Goal of the exercise> Write out the data again in full, exactly as it reads.
** Opening Given data block **
a-SiSrON (27.6 at.% Si, 13.6 at.% Sr, 38.8 at.% O and 20 at.% N) | an ML model of a learned potential | mass density ρm: 3.3 g/cm3
a-S-Ge-Si-Se (30 at.% Ge, 17 at.% Si and 17 at.% Se, balance S) | ML-r²SCAN+rVV10 (remark: a learned potential made the glass) | ΔEf: -0.3 eV/atom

Estimates from a network trained on simulations for known or invented materials (not first-principles results)

When orthorhombic Mg14NiCaO16 in Pmmm is calculated with ML-r2SCAN+U, the ω_LO,max at Γ is 703 1/cm.

We ran ML-r2SCAN with spin–orbit coupling on triclinic C12H9Br2IGa2Mo in P-1 and found that its r2SCAN band gap with spin-orbit coupling is 1.34 eV.

When trigonal BaAsCrO6 in P-31c is calculated with ML-r2SCAN, the T_Debye is 422 K.

We ran ML-r2SCAN on cubic Li2VAu in Fm-3m and found that its N(E_F) is 0.334 per eV per atom.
Properties predicted by machine learning for possibly hypothetical materials (not simulated directly):

Q: What does ML-r2SCAN + spin-orbit coupling give for Sn₂SO₅ in No. 14?
A: The spin-splitting energy ΔE (CB) is 0.0 meV.

Q: What does ML-r2SCAN give for TlLi₂Ga₂Sc₃O₉ in No. 13?
A: The phonon free energy Fph(50 K) is 65.0 meV atom⁻¹.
| compound | space group | case | theory | remark | result |
|---|---|---|---|---|---|
| ZnLaAl3 | Imma | - | ML-DFT (r2SCAN) | - | estimated electronic band gap 0.00 eV |
| GaN(10$\bar{1}$0)/ZrC interface | - | - | ML-r²SCAN with HSE06 band edges | this method failed a lab check | barrier height Φ$_{Bn}$ 0.79 eV |
| Pt(111)–GeSe monolayer interface | - | - | ML-r²SCAN+rVV10 | - | ideal work of separation (unrelaxed) 2.17 J/m^2 |
| SrTi3Fe2Cu5Pt | P-6m2 | - | ML-DFT-PBEsol | - | estimated electronic band gap 0.00 eV |
| Sn$_2$Ga$_3$Ti$_{12}$Zr$_8$C$_{10}$ | Cmmm, orthorhombic | - | ML-r²SCAN, quasi-harmonic to first order | - | average linear CTE at 300 K (r2SCAN) 6.7 ppm/K |
| Hf3F4 | P63/m | (12-31) surface | ML-DFT (r2SCAN) | - | workfunction 3.44 eV |
| Sc5Si3 | P63/mcm | - | ML-DFT (r2SCAN) | - | free-carrier plasma frequency 1.79 eV |
| Ba4AlTaO8 | P21/c | temperature: 300 | ML-DFT (r2SCAN) | - | average lattice thermal conductivity κ$_L$ at 300 K without isotope scattering (Boltzmann transport equation, r2SCAN) 1.42 W/(m K) |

CdCN2(01-12) on an orthorhombic BiVO4(001) substrate / ML-r2SCAN+rVV10 (remark: this method failed a lab check) / work of separation per unit area: 0.6 J/m^2
P63/mmc MgMoN2(10-12) on Im-3m V(100) / ML-r2SCAN+rVV10 (remark: this method failed a lab check) / work of separation per unit area: 4.2 J/m^2
Mg(0001) on a Zr2Si(001) substrate, coincidence cell 2 / ML-r2SCAN+rVV10 (remark: this method failed a lab check) / work of separation per unit area: 2.4 J/m^2
hexagonal CuAlO2(10-10) on a trigonal SiO2(10-10) substrate / ML-r2SCAN+rVV10 (remark: this method failed a lab check) / work of separation per unit area: 2.1 J/m^2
** Closing Given data block **
Answer for this exercise>
a-SiSrON (27.6 at.% Si, 13.6 at.% Sr, 38.8 at.% O and 20 at.% N) | an ML model of a learned potential | mass density ρm: 3.3 g/cm3
a-S-Ge-Si-Se (30 at.% Ge, 17 at.% Si and 17 at.% Se, balance S) | ML-r²SCAN+rVV10 (remark: a learned potential made the glass) | ΔEf: -0.3 eV/atom

Estimates from a network trained on simulations for known or invented materials (not first-principles results)

When orthorhombic Mg14NiCaO16 in Pmmm is calculated with ML-r2SCAN+U, the ω_LO,max at Γ is 703 1/cm.

We ran ML-r2SCAN with spin–orbit coupling on triclinic C12H9Br2IGa2Mo in P-1 and found that its r2SCAN band gap with spin-orbit coupling is 1.34 eV.

When trigonal BaAsCrO6 in P-31c is calculated with ML-r2SCAN, the T_Debye is 422 K.

We ran ML-r2SCAN on cubic Li2VAu in Fm-3m and found that its N(E_F) is 0.334 per eV per atom.
Properties predicted by machine learning for possibly hypothetical materials (not simulated directly):

Q: What does ML-r2SCAN + spin-orbit coupling give for Sn₂SO₅ in No. 14?
A: The spin-splitting energy ΔE (CB) is 0.0 meV.

Q: What does ML-r2SCAN give for TlLi₂Ga₂Sc₃O₉ in No. 13?
A: The phonon free energy Fph(50 K) is 65.0 meV atom⁻¹.
| compound | space group | case | theory | remark | result |
|---|---|---|---|---|---|
| ZnLaAl3 | Imma | - | ML-DFT (r2SCAN) | - | estimated electronic band gap 0.00 eV |
| GaN(10$\bar{1}$0)/ZrC interface | - | - | ML-r²SCAN with HSE06 band edges | this method failed a lab check | barrier height Φ$_{Bn}$ 0.79 eV |
| Pt(111)–GeSe monolayer interface | - | - | ML-r²SCAN+rVV10 | - | ideal work of separation (unrelaxed) 2.17 J/m^2 |
| SrTi3Fe2Cu5Pt | P-6m2 | - | ML-DFT-PBEsol | - | estimated electronic band gap 0.00 eV |
| Sn$_2$Ga$_3$Ti$_{12}$Zr$_8$C$_{10}$ | Cmmm, orthorhombic | - | ML-r²SCAN, quasi-harmonic to first order | - | average linear CTE at 300 K (r2SCAN) 6.7 ppm/K |
| Hf3F4 | P63/m | (12-31) surface | ML-DFT (r2SCAN) | - | workfunction 3.44 eV |
| Sc5Si3 | P63/mcm | - | ML-DFT (r2SCAN) | - | free-carrier plasma frequency 1.79 eV |
| Ba4AlTaO8 | P21/c | temperature: 300 | ML-DFT (r2SCAN) | - | average lattice thermal conductivity κ$_L$ at 300 K without isotope scattering (Boltzmann transport equation, r2SCAN) 1.42 W/(m K) |

CdCN2(01-12) on an orthorhombic BiVO4(001) substrate / ML-r2SCAN+rVV10 (remark: this method failed a lab check) / work of separation per unit area: 0.6 J/m^2
P63/mmc MgMoN2(10-12) on Im-3m V(100) / ML-r2SCAN+rVV10 (remark: this method failed a lab check) / work of separation per unit area: 4.2 J/m^2
Mg(0001) on a Zr2Si(001) substrate, coincidence cell 2 / ML-r2SCAN+rVV10 (remark: this method failed a lab check) / work of separation per unit area: 2.4 J/m^2
hexagonal CuAlO2(10-10) on a trigonal SiO2(10-10) substrate / ML-r2SCAN+rVV10 (remark: this method failed a lab check) / work of separation per unit area: 2.1 J/m^2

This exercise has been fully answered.